> **What you should do**
Transcribe the listing word for word. Begin at its first line and end with the line containing "affinity 3.92 eV".

Exercise material section start

Calculated properties

Formula	Space group	System	Theory	Remark	Result
Mo₃SeS₅	Cm, #8	2D form, 2 layers	SCAN	doubtful	electron affinity 4.07 eV
Fe₂CoO₃ (001) surface	I4/mmm, #139	6.3 Å film	GGA-PBEsol	doubtful	density of states within about 0.2 eV of the Fermi level 0.905 states/eV per atom; spin polarisation near the Fermi level -92.00 %
Cd3Zn2S3Se2	R3m	(11-20) surface, 8.1 Å film	AM05	-	electron affinity 3.92 eV
PdNiSi₄	R3̄m, #166	neutral Si-on-Pd antisite, 24-atom cell	GGA-PBEsol	-	mean outward shift of the defect site's first shell of neighbours 0.009 Å; largest shift of a host atom 0.028 Å
PtNiGe (010) surface	Pmmn, #59	11.0 Å film	r²SCAN	-	surface energy 1.64 J/m²
Rb₄PtPdC₄ (112̄0) surface	P3̄m1, #164	8.0 Å film	PBE0@PBE	-	electron affinity 1.41 eV
Nb₂VCN₂ (001) surface	I4/mmm, #139	6.7 Å film	GGA-PBEsol	-	work function 3.18 eV
Mg2Zn2Sn3GeO12	R3	-	GGA-PBE	-	formation energy -1.80 eV per atom
Sc₂ZnGeO₆	R3, #146	-	PW91	doubtful: it includes the strain energy of another functional's geometry	formation energy -2.59 eV per atom
SrAlSi	P6̄m2, #187	Ga substitutional on Si, 1 in 8	SCAN	-	density of states within about 0.4 eV of the Fermi level 0.357 states/eV per atom
spinel CuCrTiS₄	Imma, #74	-	BLYP	-	density of states within about 0.4 eV of the Fermi level 0.261 states/eV per atom; spin polarisation near the Fermi level 33.19 %; largest spin moment on one atom 2.705 μB
Hf2Zr3N5	C2/m	neutral N interstitial, 30-atom cell	r²SCAN	-	density of states within about 0.4 eV of the Fermi level 0.272 states/eV per atom
AuCu I (110) surface	-	12.0 Å film	GGA-PBEsol	-	density of states within about 0.2 eV of the Fermi level 0.356 states/eV per atom
MnZnS2	P3m1	-	GGA-PBEsol	not the ground state	volume 20.2 Å³ per atom
BeAgGaS3	P-1	(100) surface, 14.6 Å film	DFT-LDA	-	mean distance to the nearest neighbour 2.168 Å; distance between the film's outermost nuclei 16.63 Å; shortest distance between two atoms 1.968 Å
W₂S₃Te	Pmc2₁, #26	2D form, 2 layers	r²SCAN+D3(BJ)	-	hole mass (harmonic mean over directions) 1.682 m_e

Exercise material section end

> **Output below**
Calculated properties

Formula	Space group	System	Theory	Remark	Result
Mo₃SeS₅	Cm, #8	2D form, 2 layers	SCAN	doubtful	electron affinity 4.07 eV
Fe₂CoO₃ (001) surface	I4/mmm, #139	6.3 Å film	GGA-PBEsol	doubtful	density of states within about 0.2 eV of the Fermi level 0.905 states/eV per atom; spin polarisation near the Fermi level -92.00 %
Cd3Zn2S3Se2	R3m	(11-20) surface, 8.1 Å film	AM05	-	electron affinity 3.92 eV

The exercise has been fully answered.